> _PROBLEM DETAILS_
Would you please transcribe, exactly as written, the lines of the entries below starting at the one that holds "According to SCAN+rVV10, W_Fe" and ending at the one that holds "Ca₃Ni₄In₄, thin (001)-oriented", both included?

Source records
= = = = =
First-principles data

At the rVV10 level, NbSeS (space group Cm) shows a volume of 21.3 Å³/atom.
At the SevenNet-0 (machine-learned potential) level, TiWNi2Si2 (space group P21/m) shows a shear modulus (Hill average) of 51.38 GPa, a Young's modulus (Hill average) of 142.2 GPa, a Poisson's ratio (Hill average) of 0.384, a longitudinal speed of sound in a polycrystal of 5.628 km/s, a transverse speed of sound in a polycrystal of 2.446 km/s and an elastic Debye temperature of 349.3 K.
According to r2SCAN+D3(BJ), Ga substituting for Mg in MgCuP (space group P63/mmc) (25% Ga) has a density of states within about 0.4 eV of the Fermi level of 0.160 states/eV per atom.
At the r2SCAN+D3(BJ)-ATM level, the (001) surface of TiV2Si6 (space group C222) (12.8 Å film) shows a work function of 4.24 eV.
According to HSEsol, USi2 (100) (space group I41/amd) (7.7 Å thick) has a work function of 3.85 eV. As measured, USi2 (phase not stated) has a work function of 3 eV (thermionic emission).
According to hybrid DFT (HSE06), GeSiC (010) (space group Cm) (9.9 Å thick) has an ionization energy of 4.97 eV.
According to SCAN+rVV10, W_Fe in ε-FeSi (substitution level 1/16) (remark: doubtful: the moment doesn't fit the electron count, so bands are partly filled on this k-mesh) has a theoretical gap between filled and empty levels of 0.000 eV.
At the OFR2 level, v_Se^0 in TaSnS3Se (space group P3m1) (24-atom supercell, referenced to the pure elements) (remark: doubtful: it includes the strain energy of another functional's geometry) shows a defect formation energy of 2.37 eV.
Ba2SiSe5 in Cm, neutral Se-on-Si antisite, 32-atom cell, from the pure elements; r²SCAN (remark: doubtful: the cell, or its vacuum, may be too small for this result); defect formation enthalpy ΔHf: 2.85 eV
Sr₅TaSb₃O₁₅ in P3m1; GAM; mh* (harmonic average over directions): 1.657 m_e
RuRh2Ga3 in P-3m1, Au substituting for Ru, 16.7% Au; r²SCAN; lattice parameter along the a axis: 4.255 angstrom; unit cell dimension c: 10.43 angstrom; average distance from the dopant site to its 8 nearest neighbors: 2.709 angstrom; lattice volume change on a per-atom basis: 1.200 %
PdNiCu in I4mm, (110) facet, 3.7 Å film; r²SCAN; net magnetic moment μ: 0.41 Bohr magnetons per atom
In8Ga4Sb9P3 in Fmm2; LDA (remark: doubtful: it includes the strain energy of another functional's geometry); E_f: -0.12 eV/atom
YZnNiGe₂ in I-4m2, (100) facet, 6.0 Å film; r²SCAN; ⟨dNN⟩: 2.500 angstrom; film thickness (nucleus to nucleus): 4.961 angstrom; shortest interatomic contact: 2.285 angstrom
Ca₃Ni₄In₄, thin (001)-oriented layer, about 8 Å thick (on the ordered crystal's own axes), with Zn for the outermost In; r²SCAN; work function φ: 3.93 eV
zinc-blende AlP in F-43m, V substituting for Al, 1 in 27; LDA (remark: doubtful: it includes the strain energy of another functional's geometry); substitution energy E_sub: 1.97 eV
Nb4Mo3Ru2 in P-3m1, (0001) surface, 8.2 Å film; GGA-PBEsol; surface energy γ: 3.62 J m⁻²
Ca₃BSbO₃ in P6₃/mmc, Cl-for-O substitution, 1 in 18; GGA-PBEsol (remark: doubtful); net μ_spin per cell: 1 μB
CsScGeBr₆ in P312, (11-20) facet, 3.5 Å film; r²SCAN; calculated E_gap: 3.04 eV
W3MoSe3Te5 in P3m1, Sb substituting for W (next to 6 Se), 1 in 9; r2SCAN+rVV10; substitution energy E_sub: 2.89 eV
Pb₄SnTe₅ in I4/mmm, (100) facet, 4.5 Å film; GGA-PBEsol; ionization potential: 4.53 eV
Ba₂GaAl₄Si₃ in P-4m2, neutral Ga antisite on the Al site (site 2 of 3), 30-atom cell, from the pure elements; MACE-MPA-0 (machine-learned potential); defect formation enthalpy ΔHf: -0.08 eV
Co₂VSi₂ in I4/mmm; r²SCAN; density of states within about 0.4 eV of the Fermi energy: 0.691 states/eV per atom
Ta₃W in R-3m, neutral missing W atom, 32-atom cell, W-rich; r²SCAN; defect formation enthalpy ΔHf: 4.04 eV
= = = = =
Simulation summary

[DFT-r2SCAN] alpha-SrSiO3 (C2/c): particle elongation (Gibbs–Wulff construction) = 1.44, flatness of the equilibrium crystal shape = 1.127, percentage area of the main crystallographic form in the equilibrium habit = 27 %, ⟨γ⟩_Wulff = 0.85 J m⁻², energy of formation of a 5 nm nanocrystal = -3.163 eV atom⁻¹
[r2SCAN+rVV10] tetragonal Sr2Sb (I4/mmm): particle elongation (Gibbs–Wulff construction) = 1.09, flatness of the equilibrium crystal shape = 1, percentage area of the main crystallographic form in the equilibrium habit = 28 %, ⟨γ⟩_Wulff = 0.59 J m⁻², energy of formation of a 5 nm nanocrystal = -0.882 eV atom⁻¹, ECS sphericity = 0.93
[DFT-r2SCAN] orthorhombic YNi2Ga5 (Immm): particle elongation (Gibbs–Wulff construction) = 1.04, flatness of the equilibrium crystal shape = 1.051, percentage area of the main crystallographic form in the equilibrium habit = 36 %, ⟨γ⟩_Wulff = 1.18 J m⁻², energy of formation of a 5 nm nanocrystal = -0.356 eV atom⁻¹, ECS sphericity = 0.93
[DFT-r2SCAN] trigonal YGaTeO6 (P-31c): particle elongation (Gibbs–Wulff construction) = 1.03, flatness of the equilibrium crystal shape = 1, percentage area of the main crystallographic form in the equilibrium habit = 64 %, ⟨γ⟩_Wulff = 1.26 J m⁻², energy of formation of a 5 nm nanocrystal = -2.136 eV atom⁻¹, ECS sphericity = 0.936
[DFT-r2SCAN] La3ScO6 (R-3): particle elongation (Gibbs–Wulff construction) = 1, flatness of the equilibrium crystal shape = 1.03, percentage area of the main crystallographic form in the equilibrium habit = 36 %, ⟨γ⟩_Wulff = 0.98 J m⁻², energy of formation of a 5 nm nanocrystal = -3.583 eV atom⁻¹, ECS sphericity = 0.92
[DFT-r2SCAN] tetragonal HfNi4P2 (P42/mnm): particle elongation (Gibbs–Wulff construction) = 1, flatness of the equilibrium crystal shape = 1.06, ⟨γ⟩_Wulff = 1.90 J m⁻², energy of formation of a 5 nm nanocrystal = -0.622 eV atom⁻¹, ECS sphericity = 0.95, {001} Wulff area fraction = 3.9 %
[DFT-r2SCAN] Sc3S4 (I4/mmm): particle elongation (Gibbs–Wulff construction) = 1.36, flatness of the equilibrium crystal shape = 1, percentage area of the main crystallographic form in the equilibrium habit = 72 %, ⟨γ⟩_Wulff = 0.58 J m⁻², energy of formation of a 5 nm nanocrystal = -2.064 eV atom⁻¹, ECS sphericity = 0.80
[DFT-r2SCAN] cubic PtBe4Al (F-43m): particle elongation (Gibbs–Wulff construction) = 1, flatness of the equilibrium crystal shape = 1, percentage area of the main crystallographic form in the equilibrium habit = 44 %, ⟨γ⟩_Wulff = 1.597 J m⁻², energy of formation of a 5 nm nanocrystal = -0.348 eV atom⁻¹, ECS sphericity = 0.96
= = = = =
> _EXPECTED OUTPUT_
According to SCAN+rVV10, W_Fe in ε-FeSi (substitution level 1/16) (remark: doubtful: the moment doesn't fit the electron count, so bands are partly filled on this k-mesh) has a theoretical gap between filled and empty levels of 0.000 eV.
At the OFR2 level, v_Se^0 in TaSnS3Se (space group P3m1) (24-atom supercell, referenced to the pure elements) (remark: doubtful: it includes the strain energy of another functional's geometry) shows a defect formation energy of 2.37 eV.
Ba2SiSe5 in Cm, neutral Se-on-Si antisite, 32-atom cell, from the pure elements; r²SCAN (remark: doubtful: the cell, or its vacuum, may be too small for this result); defect formation enthalpy ΔHf: 2.85 eV
Sr₅TaSb₃O₁₅ in P3m1; GAM; mh* (harmonic average over directions): 1.657 m_e
RuRh2Ga3 in P-3m1, Au substituting for Ru, 16.7% Au; r²SCAN; lattice parameter along the a axis: 4.255 angstrom; unit cell dimension c: 10.43 angstrom; average distance from the dopant site to its 8 nearest neighbors: 2.709 angstrom; lattice volume change on a per-atom basis: 1.200 %
PdNiCu in I4mm, (110) facet, 3.7 Å film; r²SCAN; net magnetic moment μ: 0.41 Bohr magnetons per atom
In8Ga4Sb9P3 in Fmm2; LDA (remark: doubtful: it includes the strain energy of another functional's geometry); E_f: -0.12 eV/atom
YZnNiGe₂ in I-4m2, (100) facet, 6.0 Å film; r²SCAN; ⟨dNN⟩: 2.500 angstrom; film thickness (nucleus to nucleus): 4.961 angstrom; shortest interatomic contact: 2.285 angstrom
Ca₃Ni₄In₄, thin (001)-oriented layer, about 8 Å thick (on the ordered crystal's own axes), with Zn for the outermost In; r²SCAN; work function φ: 3.93 eV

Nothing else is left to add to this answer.